> **BRIEF**: The expected answer holds every line from the first line of the data below through the line containing "[ML-r2SCAN+rVV10] P-4m2 CdZnTe2(001)", exactly as written, and no other line.

================================

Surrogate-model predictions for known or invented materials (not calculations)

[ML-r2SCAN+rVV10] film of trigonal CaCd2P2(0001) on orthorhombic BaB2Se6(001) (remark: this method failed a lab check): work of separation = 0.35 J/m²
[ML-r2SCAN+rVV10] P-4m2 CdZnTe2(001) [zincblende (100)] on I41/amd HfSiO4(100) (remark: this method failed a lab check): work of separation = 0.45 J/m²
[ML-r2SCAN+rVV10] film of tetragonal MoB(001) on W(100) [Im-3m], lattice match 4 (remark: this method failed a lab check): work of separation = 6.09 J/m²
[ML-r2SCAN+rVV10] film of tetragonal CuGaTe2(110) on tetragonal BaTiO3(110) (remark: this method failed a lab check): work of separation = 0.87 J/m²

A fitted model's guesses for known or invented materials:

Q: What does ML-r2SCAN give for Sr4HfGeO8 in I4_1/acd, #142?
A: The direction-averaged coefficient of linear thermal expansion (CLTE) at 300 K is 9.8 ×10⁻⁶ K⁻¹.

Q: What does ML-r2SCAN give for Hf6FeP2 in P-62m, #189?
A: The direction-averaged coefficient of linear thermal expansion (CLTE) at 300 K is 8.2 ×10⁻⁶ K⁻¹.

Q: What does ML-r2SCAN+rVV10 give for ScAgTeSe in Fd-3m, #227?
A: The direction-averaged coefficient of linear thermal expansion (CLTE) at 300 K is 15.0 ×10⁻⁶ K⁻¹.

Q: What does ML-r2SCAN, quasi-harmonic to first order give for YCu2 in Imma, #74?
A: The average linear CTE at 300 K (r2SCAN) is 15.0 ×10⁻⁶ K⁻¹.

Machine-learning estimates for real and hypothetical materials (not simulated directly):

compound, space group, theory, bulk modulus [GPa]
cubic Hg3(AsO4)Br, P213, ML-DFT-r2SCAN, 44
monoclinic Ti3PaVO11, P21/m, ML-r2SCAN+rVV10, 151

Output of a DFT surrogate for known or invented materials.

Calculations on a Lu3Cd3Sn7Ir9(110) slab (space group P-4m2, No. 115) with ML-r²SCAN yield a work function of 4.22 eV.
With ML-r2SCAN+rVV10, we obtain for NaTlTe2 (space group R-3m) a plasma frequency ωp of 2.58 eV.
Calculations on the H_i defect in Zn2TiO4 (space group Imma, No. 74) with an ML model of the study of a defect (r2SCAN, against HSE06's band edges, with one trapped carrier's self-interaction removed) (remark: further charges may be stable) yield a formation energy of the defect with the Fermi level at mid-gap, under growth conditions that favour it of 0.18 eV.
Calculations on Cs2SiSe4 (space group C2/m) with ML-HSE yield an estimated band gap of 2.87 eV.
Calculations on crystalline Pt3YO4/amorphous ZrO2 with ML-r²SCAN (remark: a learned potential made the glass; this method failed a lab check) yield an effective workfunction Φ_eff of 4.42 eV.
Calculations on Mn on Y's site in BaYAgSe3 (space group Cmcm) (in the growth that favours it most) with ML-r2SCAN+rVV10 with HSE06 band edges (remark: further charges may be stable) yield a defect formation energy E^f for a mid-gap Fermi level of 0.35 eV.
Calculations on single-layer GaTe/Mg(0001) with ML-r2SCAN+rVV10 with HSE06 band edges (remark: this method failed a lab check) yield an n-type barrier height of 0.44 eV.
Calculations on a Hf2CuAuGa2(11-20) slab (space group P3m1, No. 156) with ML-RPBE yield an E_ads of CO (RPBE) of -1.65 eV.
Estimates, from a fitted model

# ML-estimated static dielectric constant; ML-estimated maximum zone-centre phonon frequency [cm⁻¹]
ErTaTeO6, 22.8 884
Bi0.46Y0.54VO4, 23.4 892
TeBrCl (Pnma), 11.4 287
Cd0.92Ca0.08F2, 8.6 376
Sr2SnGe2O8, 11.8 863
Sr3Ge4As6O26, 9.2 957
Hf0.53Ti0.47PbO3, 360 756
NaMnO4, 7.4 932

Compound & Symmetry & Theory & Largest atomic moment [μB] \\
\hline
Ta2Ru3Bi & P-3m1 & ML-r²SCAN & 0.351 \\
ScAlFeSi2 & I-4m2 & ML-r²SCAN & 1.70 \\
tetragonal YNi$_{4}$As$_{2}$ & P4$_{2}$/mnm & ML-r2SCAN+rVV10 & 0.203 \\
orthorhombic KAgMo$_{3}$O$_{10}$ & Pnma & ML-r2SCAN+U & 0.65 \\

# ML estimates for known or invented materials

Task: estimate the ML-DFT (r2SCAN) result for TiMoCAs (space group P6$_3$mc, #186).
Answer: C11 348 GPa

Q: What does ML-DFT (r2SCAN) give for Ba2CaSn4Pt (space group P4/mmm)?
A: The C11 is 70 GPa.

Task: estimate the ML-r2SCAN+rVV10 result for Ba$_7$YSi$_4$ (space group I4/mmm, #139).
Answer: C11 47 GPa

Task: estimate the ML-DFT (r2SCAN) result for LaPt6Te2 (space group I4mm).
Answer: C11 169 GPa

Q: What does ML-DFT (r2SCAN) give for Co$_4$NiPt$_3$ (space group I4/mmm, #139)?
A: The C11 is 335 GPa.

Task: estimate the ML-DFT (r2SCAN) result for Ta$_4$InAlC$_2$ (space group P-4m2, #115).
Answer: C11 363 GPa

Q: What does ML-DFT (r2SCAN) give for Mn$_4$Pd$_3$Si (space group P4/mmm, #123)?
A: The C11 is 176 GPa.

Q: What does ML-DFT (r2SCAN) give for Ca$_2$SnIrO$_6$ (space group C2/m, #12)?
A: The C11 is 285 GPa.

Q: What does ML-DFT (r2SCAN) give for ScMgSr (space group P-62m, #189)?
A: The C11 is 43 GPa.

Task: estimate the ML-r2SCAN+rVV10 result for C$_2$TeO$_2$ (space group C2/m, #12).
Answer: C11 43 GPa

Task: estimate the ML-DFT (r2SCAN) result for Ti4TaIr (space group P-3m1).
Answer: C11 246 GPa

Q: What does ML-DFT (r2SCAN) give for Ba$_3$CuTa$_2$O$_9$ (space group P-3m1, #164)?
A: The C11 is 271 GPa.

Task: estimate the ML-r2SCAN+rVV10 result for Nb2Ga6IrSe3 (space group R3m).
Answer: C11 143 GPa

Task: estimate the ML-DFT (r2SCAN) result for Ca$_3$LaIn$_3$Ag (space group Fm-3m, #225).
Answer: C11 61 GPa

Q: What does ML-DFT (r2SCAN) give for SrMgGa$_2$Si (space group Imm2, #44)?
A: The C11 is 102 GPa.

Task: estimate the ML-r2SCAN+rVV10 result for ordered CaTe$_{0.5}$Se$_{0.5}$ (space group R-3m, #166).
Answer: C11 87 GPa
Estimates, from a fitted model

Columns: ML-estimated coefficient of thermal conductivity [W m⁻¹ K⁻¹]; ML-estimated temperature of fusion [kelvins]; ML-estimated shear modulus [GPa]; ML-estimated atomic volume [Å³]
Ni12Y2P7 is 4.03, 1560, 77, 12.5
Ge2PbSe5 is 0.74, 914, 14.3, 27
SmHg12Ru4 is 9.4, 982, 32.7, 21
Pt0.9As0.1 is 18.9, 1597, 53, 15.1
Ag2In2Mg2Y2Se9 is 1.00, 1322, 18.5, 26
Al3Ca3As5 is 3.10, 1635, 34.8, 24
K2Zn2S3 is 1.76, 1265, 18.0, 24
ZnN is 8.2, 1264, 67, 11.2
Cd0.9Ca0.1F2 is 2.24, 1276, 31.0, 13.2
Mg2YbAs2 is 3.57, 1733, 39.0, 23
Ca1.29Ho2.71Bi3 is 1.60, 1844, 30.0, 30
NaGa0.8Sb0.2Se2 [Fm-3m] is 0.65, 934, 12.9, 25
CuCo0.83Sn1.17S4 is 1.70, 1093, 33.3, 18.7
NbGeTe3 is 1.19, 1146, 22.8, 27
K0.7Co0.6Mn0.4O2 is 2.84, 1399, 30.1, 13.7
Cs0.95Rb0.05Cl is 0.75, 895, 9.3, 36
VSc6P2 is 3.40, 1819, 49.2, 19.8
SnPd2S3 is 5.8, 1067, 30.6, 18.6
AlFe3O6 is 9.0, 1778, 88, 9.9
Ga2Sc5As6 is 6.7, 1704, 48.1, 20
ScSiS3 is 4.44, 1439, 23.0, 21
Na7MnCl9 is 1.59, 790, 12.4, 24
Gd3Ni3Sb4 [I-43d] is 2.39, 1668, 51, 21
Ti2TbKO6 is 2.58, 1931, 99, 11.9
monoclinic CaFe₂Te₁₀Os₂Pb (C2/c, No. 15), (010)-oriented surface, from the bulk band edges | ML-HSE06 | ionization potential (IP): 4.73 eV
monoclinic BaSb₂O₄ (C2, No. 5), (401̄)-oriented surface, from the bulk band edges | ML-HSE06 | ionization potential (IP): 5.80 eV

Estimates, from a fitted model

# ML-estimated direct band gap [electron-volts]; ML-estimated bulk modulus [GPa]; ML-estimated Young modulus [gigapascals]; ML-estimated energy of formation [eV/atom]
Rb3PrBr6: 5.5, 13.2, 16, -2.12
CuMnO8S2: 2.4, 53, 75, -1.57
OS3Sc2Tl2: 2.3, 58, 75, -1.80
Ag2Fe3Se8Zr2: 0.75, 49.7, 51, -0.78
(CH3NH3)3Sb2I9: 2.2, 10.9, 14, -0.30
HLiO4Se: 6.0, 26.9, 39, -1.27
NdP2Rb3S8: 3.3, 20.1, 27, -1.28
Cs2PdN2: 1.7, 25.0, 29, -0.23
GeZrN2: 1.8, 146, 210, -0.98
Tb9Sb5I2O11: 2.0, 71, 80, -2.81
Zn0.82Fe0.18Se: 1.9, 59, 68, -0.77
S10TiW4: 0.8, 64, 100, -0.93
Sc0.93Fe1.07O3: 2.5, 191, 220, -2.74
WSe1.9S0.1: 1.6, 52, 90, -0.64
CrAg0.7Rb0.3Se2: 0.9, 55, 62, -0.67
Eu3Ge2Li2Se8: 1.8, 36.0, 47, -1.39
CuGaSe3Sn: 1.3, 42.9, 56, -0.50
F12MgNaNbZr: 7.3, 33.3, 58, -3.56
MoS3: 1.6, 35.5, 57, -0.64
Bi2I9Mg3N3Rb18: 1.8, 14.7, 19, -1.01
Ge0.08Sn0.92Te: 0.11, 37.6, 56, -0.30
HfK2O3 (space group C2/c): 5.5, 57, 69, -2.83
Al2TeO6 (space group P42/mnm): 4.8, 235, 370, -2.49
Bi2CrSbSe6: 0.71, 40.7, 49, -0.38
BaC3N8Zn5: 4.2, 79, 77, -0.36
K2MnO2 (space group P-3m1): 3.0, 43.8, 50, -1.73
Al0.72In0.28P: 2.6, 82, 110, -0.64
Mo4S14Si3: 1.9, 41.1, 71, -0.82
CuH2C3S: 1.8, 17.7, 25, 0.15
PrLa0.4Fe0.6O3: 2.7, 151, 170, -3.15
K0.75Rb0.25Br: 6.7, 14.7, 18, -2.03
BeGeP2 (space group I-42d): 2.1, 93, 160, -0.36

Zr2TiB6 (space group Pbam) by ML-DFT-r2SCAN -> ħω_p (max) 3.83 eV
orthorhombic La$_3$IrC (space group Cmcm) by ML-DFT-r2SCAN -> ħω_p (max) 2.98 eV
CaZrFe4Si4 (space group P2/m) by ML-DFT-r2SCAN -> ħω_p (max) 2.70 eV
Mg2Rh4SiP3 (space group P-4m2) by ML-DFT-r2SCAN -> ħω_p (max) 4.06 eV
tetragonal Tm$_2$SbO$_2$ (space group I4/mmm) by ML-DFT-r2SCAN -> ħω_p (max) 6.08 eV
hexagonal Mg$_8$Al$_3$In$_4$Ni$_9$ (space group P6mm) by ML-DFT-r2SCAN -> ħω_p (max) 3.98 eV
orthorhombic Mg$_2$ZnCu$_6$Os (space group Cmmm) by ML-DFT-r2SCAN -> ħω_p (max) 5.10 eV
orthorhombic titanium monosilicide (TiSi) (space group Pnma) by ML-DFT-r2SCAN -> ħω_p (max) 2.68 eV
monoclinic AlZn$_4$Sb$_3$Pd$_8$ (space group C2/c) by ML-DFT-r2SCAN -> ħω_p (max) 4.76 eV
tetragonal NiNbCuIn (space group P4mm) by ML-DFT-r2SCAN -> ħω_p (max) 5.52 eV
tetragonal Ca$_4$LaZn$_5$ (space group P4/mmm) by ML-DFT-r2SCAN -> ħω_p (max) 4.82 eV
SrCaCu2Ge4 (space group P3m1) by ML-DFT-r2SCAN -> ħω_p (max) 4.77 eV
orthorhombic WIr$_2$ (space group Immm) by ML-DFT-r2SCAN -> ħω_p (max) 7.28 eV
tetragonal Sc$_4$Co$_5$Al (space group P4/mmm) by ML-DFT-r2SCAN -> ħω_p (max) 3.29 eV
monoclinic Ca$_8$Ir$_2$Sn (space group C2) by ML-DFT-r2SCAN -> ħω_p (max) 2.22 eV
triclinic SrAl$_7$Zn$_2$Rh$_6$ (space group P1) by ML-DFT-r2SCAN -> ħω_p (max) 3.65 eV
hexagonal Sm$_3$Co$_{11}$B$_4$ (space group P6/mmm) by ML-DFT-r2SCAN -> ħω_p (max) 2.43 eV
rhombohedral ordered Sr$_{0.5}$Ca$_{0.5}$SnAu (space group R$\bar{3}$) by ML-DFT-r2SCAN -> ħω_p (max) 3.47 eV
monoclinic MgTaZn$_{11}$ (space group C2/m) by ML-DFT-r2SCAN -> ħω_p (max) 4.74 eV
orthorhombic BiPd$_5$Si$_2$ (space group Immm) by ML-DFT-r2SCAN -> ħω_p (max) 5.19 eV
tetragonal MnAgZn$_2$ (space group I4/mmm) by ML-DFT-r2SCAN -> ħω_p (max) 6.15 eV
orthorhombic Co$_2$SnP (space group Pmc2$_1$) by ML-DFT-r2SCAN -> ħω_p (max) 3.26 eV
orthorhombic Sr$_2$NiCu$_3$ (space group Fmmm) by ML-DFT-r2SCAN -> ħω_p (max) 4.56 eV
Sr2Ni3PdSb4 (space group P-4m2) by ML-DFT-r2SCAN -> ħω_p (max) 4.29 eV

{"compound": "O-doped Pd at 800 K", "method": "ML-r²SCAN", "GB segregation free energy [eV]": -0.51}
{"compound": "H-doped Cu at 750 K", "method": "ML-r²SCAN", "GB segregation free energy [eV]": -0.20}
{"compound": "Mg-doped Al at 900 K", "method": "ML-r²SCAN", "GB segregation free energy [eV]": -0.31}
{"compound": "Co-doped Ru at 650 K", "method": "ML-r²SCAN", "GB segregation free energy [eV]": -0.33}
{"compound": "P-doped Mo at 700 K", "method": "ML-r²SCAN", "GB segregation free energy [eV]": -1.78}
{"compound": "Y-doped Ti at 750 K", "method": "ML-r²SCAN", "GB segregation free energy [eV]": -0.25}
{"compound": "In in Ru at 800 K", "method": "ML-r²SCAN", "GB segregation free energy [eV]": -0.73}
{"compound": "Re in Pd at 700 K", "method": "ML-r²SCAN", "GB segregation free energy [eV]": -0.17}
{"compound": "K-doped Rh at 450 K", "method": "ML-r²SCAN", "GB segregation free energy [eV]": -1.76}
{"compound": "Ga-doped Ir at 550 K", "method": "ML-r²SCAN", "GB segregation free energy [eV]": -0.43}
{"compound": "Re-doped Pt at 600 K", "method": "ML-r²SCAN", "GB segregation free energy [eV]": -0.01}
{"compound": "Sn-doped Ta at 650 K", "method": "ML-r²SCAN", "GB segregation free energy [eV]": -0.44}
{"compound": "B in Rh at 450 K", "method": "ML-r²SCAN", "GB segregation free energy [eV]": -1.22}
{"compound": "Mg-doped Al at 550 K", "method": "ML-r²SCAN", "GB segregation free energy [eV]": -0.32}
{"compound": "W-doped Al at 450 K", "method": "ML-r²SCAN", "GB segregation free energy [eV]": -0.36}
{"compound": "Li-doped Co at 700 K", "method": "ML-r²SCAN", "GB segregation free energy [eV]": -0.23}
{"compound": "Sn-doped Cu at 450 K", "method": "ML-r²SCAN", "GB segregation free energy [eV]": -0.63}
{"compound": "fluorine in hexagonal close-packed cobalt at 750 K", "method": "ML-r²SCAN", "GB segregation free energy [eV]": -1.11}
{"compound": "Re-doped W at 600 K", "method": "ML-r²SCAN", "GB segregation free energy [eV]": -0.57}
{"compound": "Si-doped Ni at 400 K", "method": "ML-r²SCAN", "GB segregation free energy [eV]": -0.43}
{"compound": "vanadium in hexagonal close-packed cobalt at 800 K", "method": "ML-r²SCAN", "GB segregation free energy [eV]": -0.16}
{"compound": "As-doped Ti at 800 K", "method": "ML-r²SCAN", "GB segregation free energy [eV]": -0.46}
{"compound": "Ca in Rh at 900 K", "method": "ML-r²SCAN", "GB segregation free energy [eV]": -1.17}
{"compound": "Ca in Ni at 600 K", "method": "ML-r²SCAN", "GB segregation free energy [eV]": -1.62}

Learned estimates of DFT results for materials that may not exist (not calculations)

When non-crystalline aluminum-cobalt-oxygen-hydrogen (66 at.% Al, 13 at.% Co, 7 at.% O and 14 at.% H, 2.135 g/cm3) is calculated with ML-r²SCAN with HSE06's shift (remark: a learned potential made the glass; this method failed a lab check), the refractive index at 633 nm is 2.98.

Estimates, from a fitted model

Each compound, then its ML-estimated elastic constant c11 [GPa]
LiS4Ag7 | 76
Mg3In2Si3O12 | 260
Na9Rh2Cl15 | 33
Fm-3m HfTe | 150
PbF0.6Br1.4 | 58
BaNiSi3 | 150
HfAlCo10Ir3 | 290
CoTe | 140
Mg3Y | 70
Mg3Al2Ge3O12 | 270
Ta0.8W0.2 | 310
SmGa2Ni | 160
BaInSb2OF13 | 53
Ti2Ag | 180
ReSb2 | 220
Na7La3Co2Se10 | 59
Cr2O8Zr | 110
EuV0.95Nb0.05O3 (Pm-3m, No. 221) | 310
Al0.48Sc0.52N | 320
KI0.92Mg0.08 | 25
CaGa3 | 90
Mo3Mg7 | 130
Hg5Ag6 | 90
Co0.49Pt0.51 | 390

================================

> **OUTPUT BELOW**:
Surrogate-model predictions for known or invented materials (not calculations)

[ML-r2SCAN+rVV10] film of trigonal CaCd2P2(0001) on orthorhombic BaB2Se6(001) (remark: this method failed a lab check): work of separation = 0.35 J/m²
[ML-r2SCAN+rVV10] P-4m2 CdZnTe2(001) [zincblende (100)] on I41/amd HfSiO4(100) (remark: this method failed a lab check): work of separation = 0.45 J/m²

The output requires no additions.